What the task requires
Restate word for word the lines of the records below, starting at the line that contains "Formula; Space group; Theory; Remark; Result" and ending at the line that contains "Ca2TmBiO6; R3, No.", with both of those lines included and nothing else.

____ Data shown

a free-standing (010) film of 8 cation layers cut from polar orthorhombic (Pmn21) HfO2, indexed on a 3.4 × 5.1 × 3.8 Å cell, bare / HSE06 on r²SCAN+rVV10 geometries (remark: not checked against measurements) / ΔE_bulk of the parent phase relative to the m-phase (P21/c) 135.6 meV per cation
InGaZnO4 [P2/m, #10], pair made of an interstitial H atom and an O interstitial (H_i–O_i), Ga and Zn ordered in rows, charge 0, spin 1/2, about C1 symmetry, nucleus: O with 1 Ga at 1.82 Å and 2 Zn at 2.05 to 2.20 Å, with the most spin / HSE06 (remark: this charge is never the stable one) / isotropic hyperfine interaction with the oxygen-17 nucleus -40.6 MHz / uniaxial hyperfine constant b of the oxygen-17 nucleus (A∥ = a + 2b) -108 MHz / ¹⁷O CQ -10.4 MHz / quadrupole asymmetry parameter 0.56 / ∫(ρ↑ − ρ↓) dV over the atom's Voronoi cell 0.668 electrons / atomic s spin population ρs (PAW sphere) 0.010 electrons
the gas-phase dissociative electron attachment e⁻ + BCl(OH)2 → BCl(OH)⁻ (as loosely held pieces) + OH / r²SCAN-D4//ωB97X-D3(BJ) (remark: not checked against measurements) / thermochemical threshold Eth(0 K) 4.31 eV
silanol-terminated SiO2 (α-cristobalite, (101) face) with 4.9 single ≡Si–OH sites per nm², C atom (bonded to H, 2 C and Mg; one of 8 alike) of intact adsorbed Mg(EtCp)2, θ = 0.61 nm⁻² / PBEsol ΔSCF on r²SCAN+rVV10 geometries (remark: its lab check passed, but had no case like this) / C 1s binding energy (referenced to the vacuum level of the adsorbate-free surface, calibrated to one measured line) 288.79 eV
amorphous Si3N4 surface with 4.3 NH2 nm⁻² and 4.3 NH nm⁻², reaction N-H* + SiHCl3 → N-SiHCl2* + HCl, cell footprint 1.16 nm² / r²SCAN+rVV10 (remark: not checked against measurements; its edge-sharing tetrahedra may be unusually reactive; one patch of a glass that a learned potential made; the adsorbed by-product has given its proton to another atom; the slab has a lower form) / ΔE_rxn (separated reactants → adsorbed products) -0.96 eV / energy required to desorb the gaseous product 0.88 eV
Pb:HfO2 in the antipolar Pbca phase, 9.38 cation% Pb, with compensating V_O on 4.69% of O sites, unstressed, disorder represented by a single Hf29Pb3O61 quasirandom cell / PBEsol (remark: not checked against measurements) / shortest axis of the pseudocubic unit cell 5.028 Å / intermediate axis length of the pseudocubic unit cell 5.124 Å / longest pseudocubic axis 5.258 Å
(0001)-oriented 4H-SiC whose topmost Si atoms each carry one OH, etch step (*C)3Si(OH) + H2O(g) → (*C)2Si(OH)2 + *CH (H2O breaking the Si-C back bond), computational cell spanning 0.98 nm² in the surface plane / RPBE//r²SCAN+rVV10 (remark: r2SCAN+rVV10 missed its lab check on barriers; a higher saddle may lie on the way; on the hexagonally stacked one of this polytype's two terraces; the saddle covers only a later part of the step; the saddle covers only part of the step) / Ea (reverse) 1.14 eV
the gas-phase dissociation SiCl2I → SiClI + Cl / r²SCAN-D4//ωB97X-D3(BJ) (remark: not checked against measurements) / dissociation energy at 0 K 3.18 eV
a-InGaZnO (In:Ga:Zn = 4:1:1), In atom (bonded to 5 O; 3.76 Å from the defect) at interstitial H (charge -1; as a hydroxyl; nearest metals In at 2.3 Å, Zn at 2.4 Å, In at 2.5 Å, Zn at 2.5 Å and In at 2.7 Å) / r²SCAN (remark: such values missed their lab check, which had only other elements; a learned potential made the glass; it may ionize in a larger cell; metals trap two of the electrons, and in HSE06 such forms are almost never as stable as charge +1) / indium-115 quadrupolar coupling C_Q 152 MHz / η (EFG) 0.85
substitutional nitrogen impurity (N_O) in amorphous In-Ga-Zn-O of composition In:Ga:Zn = 3:1:1, charge +1, as N bonded to an O, with O bonded to In at 2.27 Å, In at 2.28 Å, In at 2.29 Å, and N bonded to Zn at 2.01 Å, Zn at 2.12 Å, In at 2.12 Å / r²SCAN (remark: a learned potential made the glass) / O–N distance 1.548 Å / highest harmonic wavenumber of the defect with the host atoms frozen 705 cm^-1 / Bader charge of that O -0.92 e / Bader charge of that N -0.85 e
oxygen vacancy near the a-Al2O3/a-SiO2 interface, 1.2 Å from interface 2 in a-Al2O3, coordinated by 2 Al / HSE06 (remark: one site in one model; a metastable level; includes a wider rearrangement of the stack; not converged with the cell's size; a lower structure may be missing; this method missed its lab check) / trap energy ET − EV for the +2/+1 transition, with respect to the a-Al2O3 valence band 3.08 eV / thermodynamic transition level (+2/+1), energy below the conduction band minimum of amorphous Al2O3 2.35 eV / trap energy ET − EV for the +2/+1 transition, with respect to the a-SiO2 valence band 3.57 eV / thermodynamic transition level (+2/+1), energy below the conduction band minimum of amorphous SiO2 3.91 eV
Si in place of one Cu atom 1.2 Å below the Cu(110) surface / rev-vdW-DF2 / height h of Si above the top atoms of the bare surface -1.04 Å / Si offset from the lattice site 0.12 Å / shortest Si–Cu distance 2.43 Å / Bader charge on Si 0.17 e / maximum displacement of the host atoms 0.05 Å
amorphous gallium zinc oxide with an atomic Ga:Zn ratio of 5:1, O atom (neighbours Ga at 1.81 Å (which has 4 O), Ga at 1.90 Å (3 O), Ga at 1.97 Å (5 O); 3.77 Å from the defect) at an O vacancy holding one H (charge 0; as H on metal; the missing O was bonded to 3 Ga; nearest metals Ga at 1.8 Å, Ga at 1.9 Å, Ga at 2.8 Å, Ga at 2.9 Å and Zn at 3.4 Å) / HSE06 on r²SCAN geometries (remark: not checked against measurements; a learned potential made the glass; the structure isn't a minimum in HSE06; this form is never the stable one in HSE06) / oxygen-17 isotropic hyperfine coupling (HFC) -82.0 MHz / principal ¹⁷O HFCC (smallest in magnitude) -66.0 MHz / principal value of A(¹⁷O) with the second-largest magnitude -67.0 MHz / ¹⁷O HFC tensor principal value of greatest magnitude -114 MHz
unsupported 2-cation-layer Hf0.5Zr0.5O2 (010) slab cleaved from the monoclinic P21/c phase, alternately stacked hafnium and zirconium planes, uncoated / r²SCAN+rVV10 (remark: not checked against measurements; it may have no barrier to the lower form; only metastable; the k-mesh can miss a band edge) / ionization energy of the surface with the higher vacuum level 7.53 eV / ionization potential (IP) at the face with the lower vacuum level 7.27 eV / higher-vacuum-level-side electron affinity 3.89 eV / electron affinity of the surface with the lower vacuum level 3.63 eV / calculated energy gap (counting any surface states) 3.64 eV
isolated neutral In–Xe atom pair, lowest-energy state found, with respect to the isolated atoms / scalar-relativistic MP2 (remark: not checked against measurements; less sure, as one determinant describes the pair poorly) / pair potential V(r) at r = 0.6 Å 2047.6 eV / pair potential V(r) at r = 0.8 Å 764.3 eV
Rh [Fm-3m, #225], loosely packed step along the [11-2] direction on the (111) facet, unreconstructed, monatomic step, from vicinal (465), terrace width 13.3 Å / LDA on rescaled PBEsol geometries (remark: such dipoles came out smaller than the few measured ones) / step dipole moment per repeat unit (positive when it reduces the work function) 0.359 D
planar-constrained hexagonal h-ZnO with 25% of the cations replaced by Na and 25% by Ga, unstressed, disorder represented by a single Zn24Na12Ga12O48 quasirandom cell / r²SCAN+rVV10 (remark: not checked against measurements) / lattice parameter a 3.513 Å / c-axis lattice parameter 4.351 Å
substitutional chlorine impurity (Cl_O) in amorphous In-Ga-Zn-O of composition In:Ga:Zn = 2:2:1, original O-site coordination: 1 Zn + 3 In at 1.91, 2.14, 2.18 and 2.25 Å, respectively / DD-PBE0 (remark: a learned potential made the glass; not checked against measurements; one site in one model) / charge-state transition level (1+/1−) under the CBM -0.35 eV
amorphous indium zinc oxide with an atomic In:Zn ratio of 1:1, O atom (bonded to 3 In and 1 Zn at 1.90 to 2.58 Å), defect-free, melt-quenched sample 3 / HSE06 on r²SCAN geometries (remark: such values missed their lab check; a learned potential made the glass; the sign means little, as η is near 1) / C_Q(¹⁷O) 2.97 MHz
Ru(0001), with a quarter layer of O in hcp hollows (2×2), C atom (bonded to H, 2 C and Ru; one of 5 alike) of intact adsorbed (2,4-dimethylpentadienyl)(ethylcyclopentadienyl)ruthenium, coverage 0.99 per nm² / r²SCAN ΔSCF on r²SCAN+rVV10 geometries (remark: its lab check passed, but had no case like this) / EB(C 1s) (EF = 0, calibrated to one experimental line) 285.09 eV
ZrO2 (amorphous) contacted on both sides by TiN(001), O atom (bonded to 3 Zr at 2.06 to 2.21 Å; 4.3 Å into the amorphous ZrO2 from the electrode's outer plane) in a stack / r²SCAN (remark: one small model of the interface; the stack has a lower, rebuilt form) / ground-state QTAIM charge of O -1.35 e / increase in electron population on the core-hole atom from states within about 1 eV of the Fermi energy 0.00
elementary step SiH4* → SiH3* + H* on Si-covered Mo(110) with 10.7 preadsorbed Si atoms per nm², 1.12 nm² of surface per periodic cell / optB88-vdW//rev-vdW-DF2 (remark: not checked against measurements) / ΔE of reaction with adsorbates at infinite separation -0.93 eV
an N dangling bond (backed by two Si) near the interface of Si3N4 on the polar faces of GaN, 1.8 Å into the amorphous Si3N4 from interface 2, the N face, (000-1), of GaN against Si3N4, total charge 0, reaction: among the atoms of N• + H2, a step that breaks N-H and N-H and forms N-H / RPBE (remark: one path at one site in one model; the products have a lower arrangement; not checked against measurements) / FS energy referenced to the separated reactants, neutral dangling bond and gas-phase H2 0.39 eV
dissociation of adsorbed Si3H8 into adsorbed SiH3SiHSiH3 and an adsorbed H atom on Ni-terminated δ-Ni2Si(100) (axes b < a < c) / RPBE//rev-vdW-DF2 (remark: not checked against measurements; an adsorbate has partly split; a bond is so stretched that an adsorbate may be little more than its pieces) / ΔE of reaction with adsorbates at infinite separation -0.66 eV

Simulation summary

[LDA] L12 Ni3Ge: lowest q = 0 optical phonon frequency ν_opt (minus sign if imaginary) = 168.0 1/cm
[PET-OMat-S (machine-learned potential)] Ni3Au in Pmmm: lowest q = 0 optical phonon frequency ν_opt (minus sign if imaginary) = 108.6 1/cm
[SevenNet-0 (machine-learned potential)] Al2Mo in I4/mmm: lowest q = 0 optical phonon frequency ν_opt (minus sign if imaginary) = 170.3 1/cm
[PBEsol] Cd2SrAs2 in P-3m1, +2% uniaxial strain parallel to [1-100]: lowest q = 0 optical phonon frequency ν_opt (minus sign if imaginary) = 59.47 1/cm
| compound | symmetry | case | method | remark | result |
|---|---|---|---|---|---|
| reactant complex of the gas-phase reaction HfCpCl3 + Si(NH2)4 → Hf(NH2)Cl3 + Si(NH2)3(cyclo[CHCHCHCHCH]) | - | singlet; second reactant: a molecular model of an amino group; surface modeled: silicon nitride | ωB97X-D3(BJ) | - | r(Si–C) for the bond made in the reaction 3.57 angstrom; MBO of the Si–C bond that forms in the reaction 0.00 |
| MoOCl4 + SiH2Cl2 → MoH(O)Cl3 + SiHCl3 (gas-phase ligand exchange) | - | - | PBE0-D3(BJ)//ωB97X-D3(BJ) | not checked against measurements | ΔH_rxn at 298 K -40.9 kJ mol⁻¹ |
| La atom inserted into amorphous Ta4N5 | - | starting positions at the largest voids, after relaxation, mean over sites | DFT-r2SCAN | a learned potential made the glass | q_Bader(La) at the lowest-barrier saddle point 1.74 e; Bader volume of La at the transition state of the easiest hop 18.9 Å3; magnetic moment on La at the transition state for the lowest-energy-barrier hop 0.0 Bohr magnetons; minimum La–neighbour separation at the saddle point of the most facile hop 2.37 angstrom |
| HfN | Fm-3m | interstitial F, most stable site, F next to 4 Hf and 4 N, F taken from HF with release of H2 | RPBE on rescaled r²SCAN geometries | not checked against measurements | heat of solution without zero-point correction 3.40 eV; energy of solution corrected for zero-point vibrations using r2SCAN frequencies 3.39 eV |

Formula; Space group; Theory; Remark; Result
Ni2Cu6Au; R-3m, No. 166; r²SCAN; -; "C_abs/V of a small sphere in water (400–700 nm) 18 μm²/μm³; C_abs/V of a small sphere in water (700–1350 nm) 4.4 μm²/μm³"
Ta3O7F; Cmmm, No. 65; r²SCAN; -; "n-type DOS effective mass 1.2 m₀; electron effective density of states (Nc) at 300 K 3.4e+19 cm^-3; energy distance from the lowest conduction band to the next 0.21 eV; mh 2.3 m₀; DOS effective mass m*_DOS (holes) 4.0 m₀; VB effective density of states at 300 K 2e+20 cm^-3"
Ca2TmBiO6; R3, No. 146; r2SCAN shifted to the HSE06 gap; 4f levels left out; "direct absorption onset at α = 1 μm⁻¹ 3.91 eV; computed absorption edge offset above Eg 0.18 eV; direct absorption onset at α = 10 μm⁻¹ 4.14 eV; direct contribution to the absorption coefficient at 589 nm 0.00 per μm; ideal PCE at 0.5 μm absorber thickness (direct transitions only) 0.1 %"
Y2Rh12Si7; P-3; r²SCAN; -; "Y 4d orbital occupancy per atom 2.0; occupied Y 4d band center relative to the Fermi level -2.87 eV; Rh 4d orbital occupancy per atom 8.4; occupied Rh 4d band center relative to the Fermi level -2.94 eV; Si 3p orbital occupancy per atom 2.7; occupied Si 3p band center relative to the Fermi level -4.16 eV"
Y2Co3NiP4; P-4m2, No. 115; r²SCAN; -; net magnetization 0.00 Bohr magnetons per atom
V4Cr3Fe; P4/mmm, No. 123; r²SCAN; -; "ρλ product along the least favorable axis 10.4 ×10⁻¹⁶ Ω m²; transport spin polarization -42 %"
NdTmH2Br4; P-6m2, No. 187; r2SCAN+rVV10; -; formation energy -1.74 eV atom⁻¹
Sc2AgSn3; C2/c, No. 15; r²SCAN; -; Fermi-level DOS including spin-orbit effects 0.53 per eV per atom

formula & space group & case & theory & remark & result \\
\hline
O2Sc6SiSn & Fm-3m & - & WC & - & longitudinal speed of sound in a polycrystal 6.143 km/s; transverse speed of sound in a polycrystal 3.103 km/s; elastic Debye temperature 407.4 K \\
Au2MgMnN2Ni4 & I4/mmm & (100)-plane biaxial strain: -3% & DFT (PBEsol) & not the ground state & volume 11 Å³/atom \\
First-principles data

According to rev-vdW-DF2, Ru(CO)2 adsorbed on Ru(0001) precovered with 11.8 O per nm² (1.02 nm² cell) (remark: this method missed its lab check on clean surfaces) has a formation energy (reference phases: Ru(s), CH4(g), H2O(g), H2(g)) of 4.17 eV and a change in E_ads with respect to the pristine surface (positive = less strongly bound) of 1.37 eV.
Calculated properties

When the (11-20) face of In2S3 [R-3c] (13.1-Å-thick slab) is calculated with MACE-MPA-0 (machine-learned potential), the surface energy γ is 0.4 J m⁻².
When the (0001) face of Ti3W4 [R-3m] (12.7-Å-thick slab) is calculated with r²SCAN, the surface energy γ is 3.3 J m⁻².
When the (100) face of Hf2CoSn [P21/m] (10.9-Å-thick slab) is calculated with r2SCAN+rVV10 (remark: doubtful: it includes the strain energy of another functional's geometry), the surface energy γ is 1.6 J m⁻².
When the (100) face of FrAgF5 [C2/m] (8.9-Å-thick slab) is calculated with PET-MAD-S 1.6 (machine-learned potential), the surface energy γ is 0.2 J m⁻².
When the (11-20) face of CsScMnBr6 [P312] (10.2-Å-thick slab) is calculated with HSE, the surface energy γ is 0.1 J m⁻².
We ran rev-vdW-DF2 on the (11-20) surface of YSeF [P63/mmc] (5.9 Å film) (remark: doubtful: it includes the strain energy of another functional's geometry) and found that its surface energy γ is 1.0 J m⁻².
When the (10-10) face of La2PtSe [R-3m] (12.0-Å-thick slab) is calculated with HSE (remark: doubtful: it includes the strain energy of another functional's geometry), the surface energy γ is 1.0 J m⁻².
When the (110) face of Ti3Cu2 [I4/mmm] (6.5-Å-thick slab) is calculated with HISS (remark: doubtful: it includes the strain energy of another functional's geometry), the surface energy γ is 1.9 J m⁻².
We ran GGA-PBEsol on the (100) face of Sr5N2Se2 [C2/m] (11.5-Å-thick slab) and found that its surface energy γ is 0.4 J m⁻².
When the (100) face of ScNiC2 [P4/nmm] (8.3-Å-thick slab) is calculated with MACE-MPA-0 (machine-learned potential), the surface energy γ is 1.7 J m⁻².
We ran r2SCAN+D3(BJ)-ATM on the (11-20) face of YGaGe [P3m1] (8.2-Å-thick slab) (remark: doubtful: the cells may differ in a second way, such as a distortion that only some of them made, so their differences needn't come from the stated change) and found that its surface energy γ is 1.1 J m⁻².
When the (110) surface of La3NTeSe [P21/m] (3.8 Å film) is calculated with LDA (remark: doubtful: it includes the strain energy of another functional's geometry), the surface energy γ is 0.8 J m⁻².
When the (11-20) face of Ti2Ta2Ru3Cu [R3m] (10.9-Å-thick slab) is calculated with MACE-MPA-0 (machine-learned potential), the surface energy γ is 1.9 J m⁻².
We ran r²SCAN on the (110) face of Nb3W2Mo [P4mm] (6.8-Å-thick slab) and found that its surface energy γ is 2.9 J m⁻².
Measurements on ZnTe (F-43m) find a surface energy of 0.56 J/m² ((110) face, fracture energy, fracture experiments). We ran vdW-DF2 on the (100) face of ZnTe [P42/mnm] (11.1-Å-thick slab) (remark: doubtful: it includes the strain energy of another functional's geometry) and found that its surface energy γ is 0.1 J m⁻².
When the (100) face of Sc2MnGe2 [P4/mbm] (9.8-Å-thick slab) is calculated with GGA-PBEsol (remark: not the ground state), the surface energy γ is 1.9 J m⁻².
When the (100) surface of BaZn2Si2 [I4/mmm] (6.7 Å film) is calculated with r²SCAN, the surface energy γ is 0.9 J m⁻².
We ran PET-MAD-S 1.6 (machine-learned potential) on the (11-20) face of SrPdGa2 [R-3m] (8.6-Å-thick slab) and found that its surface energy γ is 1.0 J m⁻².
When the (10-10) surface of RuCo3 [P-3m1] (4.4 Å film) is calculated with HSE (remark: doubtful: it includes the strain energy of another functional's geometry), the surface energy γ is 2.0 J m⁻².
When the (100) face of orthorhombic MoB (4.7-Å-thick slab) is calculated with vdW-DF3-opt2 (remark: doubtful: it includes the strain energy of another functional's geometry), the surface energy γ is 4.0 J m⁻².
We ran r²SCAN on the (110) face of Hf2Pt2AlSb [I-42d] (4.4-Å-thick slab) and found that its surface energy γ is 1.8 J m⁻².
When the (110) face of Nb3Au [P4/mmm] (11.9-Å-thick slab) is calculated with r2SCAN+SOC (remark: doubtful: it includes the strain energy of another functional's geometry), the surface energy γ is 2.0 J m⁻².
We ran MACE-MPA-0 (machine-learned potential) on the (100) face of LaScRhSi2 [I-4m2] (6.2-Å-thick slab) and found that its surface energy γ is 1.4 J m⁻².
We ran r²SCAN on the (100) face of BaPd2Ag4 [I4/mmm] (3.5-Å-thick slab) and found that its surface energy γ is 1.1 J m⁻².
When the (010) face of LaTaN2O [Pbcm] (11.2-Å-thick slab) is calculated with GGA-PBEsol, the surface energy γ is 1.4 J m⁻².
When the (001) surface of CuTeSe [P213] (6.3 Å film) is calculated with GGA-PBEsol, the surface energy γ is 0.2 J m⁻².
When the (100) surface of MgPb4S4Se [Imm2] (6.1 Å film) is calculated with HSE (remark: doubtful: it includes the strain energy of another functional's geometry), the surface energy γ is 0.7 J m⁻².
We ran LDA on the (110) surface of IrRh4 [I4/m] (8.5 Å film) (remark: doubtful: it includes the strain energy of another functional's geometry) and found that its surface energy γ is 3.4 J m⁻².
When the (100) surface of In2Sn5 [Immm] (6.7 Å film) is calculated with HSE (remark: doubtful: it includes the strain energy of another functional's geometry), the surface energy γ is 0.3 J m⁻².
We ran GGA-PBEsol on the (001) face of SrCaAg [C2/m] (7.2-Å-thick slab) and found that its surface energy γ is 0.6 J m⁻².
When the (010) surface of SrHOBr [C2/m] (8.5 Å film) is calculated with MS1 (remark: doubtful: it includes the strain energy of another functional's geometry), the surface energy γ is 0.4 J m⁻².
We ran r²SCAN on the (001) face of Tl2ZnF4 [I4/mmm] (13.8-Å-thick slab) and found that its surface energy γ is 0.1 J m⁻².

Computed values

## InGaZnO4 (amorphous, quench rate = 270 K/ps), O atom (bonded to 2 In, 1 Ga and 1 Zn; 2.93 Å from the defect) at an O vacancy (charge +2; the missing O was bonded to 1 In, 1 Ga and 2 Zn; nearest metals Ga at 2.2 Å, In at 2.4 Å, Zn at 2.7 Å, Zn at 2.9 Å and Ga at 3.3 Å)
DFT (r2SCAN) results
remark: such values missed their lab check; a learned potential made the glass; the sign means little, as η is near 1
quadrupole coupling C_Q of ¹⁷O: -4.24 MHz
field-gradient asymmetry η: 0.97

________

Solution to this task
Formula; Space group; Theory; Remark; Result
Ni2Cu6Au; R-3m, No. 166; r²SCAN; -; "C_abs/V of a small sphere in water (400–700 nm) 18 μm²/μm³; C_abs/V of a small sphere in water (700–1350 nm) 4.4 μm²/μm³"
Ta3O7F; Cmmm, No. 65; r²SCAN; -; "n-type DOS effective mass 1.2 m₀; electron effective density of states (Nc) at 300 K 3.4e+19 cm^-3; energy distance from the lowest conduction band to the next 0.21 eV; mh 2.3 m₀; DOS effective mass m*_DOS (holes) 4.0 m₀; VB effective density of states at 300 K 2e+20 cm^-3"
Ca2TmBiO6; R3, No. 146; r2SCAN shifted to the HSE06 gap; 4f levels left out; "direct absorption onset at α = 1 μm⁻¹ 3.91 eV; computed absorption edge offset above Eg 0.18 eV; direct absorption onset at α = 10 μm⁻¹ 4.14 eV; direct contribution to the absorption coefficient at 589 nm 0.00 per μm; ideal PCE at 0.5 μm absorber thickness (direct transitions only) 0.1 %"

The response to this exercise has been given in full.